■ **YOUR INSTRUCTIONS**: Look through the listing and locate every line containing the word "tetragonal"; copy those lines.
=====
* Mo2N (I41/amd): RPBE//rev-vdW-DF2 (remark: not checked against measurements; has imaginary modes) enthalpy of formation at 298 K from solid Mo and N2 gas at 1 bar (harmonic approximation) -0.148 eV per atom
* ZrI3 (P63/mcm): optB88-vdW//rev-vdW-DF2 (remark: not checked against measurements; has imaginary modes) enthalpy of formation at 298 K from solid Zr and I2 gas at 1 bar (harmonic approximation) -1.324 eV per atom
* orthorhombic titanium tetrafluoride (Pnma): rev-vdW-DF2 (remark: not checked against measurements; has imaginary modes) enthalpy of formation at 298 K from solid Ti and F2 gas at 1 bar (harmonic approximation) -3.428 eV per atom
* B2 NiAl (Pm-3m): r2SCAN+rVV10//rev-vdW-DF2 formation enthalpy at 298 K including harmonic vibrational contributions -0.667 eV per atom
* monoclinic molybdenum oxytrichloride (P21/c): RPBE//rev-vdW-DF2 (remark: not checked against measurements; has imaginary modes; open d shells are described poorly without a U) ΔHf(298 K), harmonic, vs. Mo(s), O2(g, 1 bar) and Cl2(g, 1 bar) -1.093 eV per atom
* triclinic niobium pentaiodide (P-1): optB88-vdW//rev-vdW-DF2 (remark: not checked against measurements; has imaginary modes) enthalpy of formation at 298 K from solid Nb and I2 gas at 1 bar (harmonic approximation) -0.832 eV per atom
* β-silicon nitride (P63/m): r2SCAN+rVV10//rev-vdW-DF2 (remark: not checked against measurements; has imaginary modes) enthalpy of formation at 298 K from solid Si and N2 gas at 1 bar (harmonic approximation) -1.313 eV per atom
* tetragonal zinc bromide (I41/acd): r2SCAN+rVV10//rev-vdW-DF2 (remark: not checked against measurements) enthalpy of formation at 298 K from solid Zn and Br2 gas at 1 bar (harmonic approximation) -1.207 eV per atom
* NbP2 (C2/m): optB88-vdW//rev-vdW-DF2 (remark: not checked against measurements) ΔfH at T = 298 K, harmonic, referenced to Nb(s) + black P -0.710 eV per atom
* C14 HfAl2 (P63/mmc): r2SCAN+rVV10//rev-vdW-DF2 formation enthalpy at 298 K including harmonic vibrational contributions -0.514 eV per atom
* epsilon-titanium monoxide: r2SCAN+rVV10//rev-vdW-DF2 (remark: not checked against measurements) enthalpy of formation at 298 K from solid Ti and O2 gas at 1 bar (harmonic approximation) -2.871 eV per atom
* fluorite-type NbH2 (Fm-3m): r2SCAN+rVV10//rev-vdW-DF2 (remark: not checked against measurements) enthalpy of formation at 298 K from solid Nb and H2 gas at 1 bar (harmonic approximation) -0.255 eV per atom
* tetragonal Hf5Si4 (P41212): r2SCAN+rVV10//rev-vdW-DF2 formation enthalpy at 298 K including harmonic vibrational contributions -0.867 eV per atom
* tetragonal diplatinum silicide: RPBE//rev-vdW-DF2 formation enthalpy at 298 K including harmonic vibrational contributions -0.709 eV per atom
* AlB2-type scandium diboride: r2SCAN+rVV10//rev-vdW-DF2 (remark: not checked against measurements; counts from a magnetic state of an element, which rev-vdW-DF2 finds nonmagnetic) formation enthalpy at 298 K including harmonic vibrational contributions -0.936 eV per atom
* Nb3B2 (P4/mbm): r2SCAN+rVV10//rev-vdW-DF2 (remark: not checked against measurements) formation enthalpy at 298 K including harmonic vibrational contributions -0.734 eV per atom
* hexagonal Pt2B (P63/mmc): optB88-vdW//rev-vdW-DF2 (remark: not checked against measurements) formation enthalpy at 298 K including harmonic vibrational contributions -0.162 eV per atom
* orthorhombic tungsten(II) chloride (Cmce): RPBE//rev-vdW-DF2 (remark: not checked against measurements) enthalpy of formation at 298 K from solid W and Cl2 gas at 1 bar (harmonic approximation) -0.659 eV per atom
* anti-bixbyite zinc nitride: RPBE//rev-vdW-DF2 (remark: not checked against measurements) enthalpy of formation at 298 K from solid Zn and N2 gas at 1 bar (harmonic approximation) 0.237 eV per atom
* orthorhombic palladium tetrafluoride (Fdd2): RPBE//rev-vdW-DF2 (remark: not checked against measurements; counts from a falsely ferromagnetic state of an element) enthalpy of formation at 298 K from solid Pd and F2 gas at 1 bar (harmonic approximation) -1.063 eV per atom
* IrF6 (Pnma): RPBE//rev-vdW-DF2 (remark: not checked against measurements; open d shells are described poorly without a U) enthalpy of formation at 298 K from solid Ir and F2 gas at 1 bar (harmonic approximation) -1.408 eV per atom
* NbO (Pm-3m): RPBE//rev-vdW-DF2 (remark: not checked against measurements; has imaginary modes) enthalpy of formation at 298 K from solid Nb and O2 gas at 1 bar (harmonic approximation) -1.842 eV per atom
* monoclinic hafnium tetrachloride (P2/c): optB88-vdW//rev-vdW-DF2 (remark: not checked against measurements; has imaginary modes) enthalpy of formation at 298 K from solid Hf and Cl2 gas at 1 bar (harmonic approximation) -2.062 eV per atom
* Ti7Cl16 (Pnnm): r2SCAN+rVV10//rev-vdW-DF2 (remark: not checked against measurements; open d shells are described poorly without a U; a lower electronic state may exist) enthalpy of formation at 298 K from solid Ti and Cl2 gas at 1 bar (harmonic approximation) -1.920 eV per atom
=====
■ **RESPONSE TO THIS EXERCISE**:
* tetragonal zinc bromide (I41/acd): r2SCAN+rVV10//rev-vdW-DF2 (remark: not checked against measurements) enthalpy of formation at 298 K from solid Zn and Br2 gas at 1 bar (harmonic approximation) -1.207 eV per atom
* tetragonal Hf5Si4 (P41212): r2SCAN+rVV10//rev-vdW-DF2 formation enthalpy at 298 K including harmonic vibrational contributions -0.867 eV per atom
* tetragonal diplatinum silicide: RPBE//rev-vdW-DF2 formation enthalpy at 298 K including harmonic vibrational contributions -0.709 eV per atom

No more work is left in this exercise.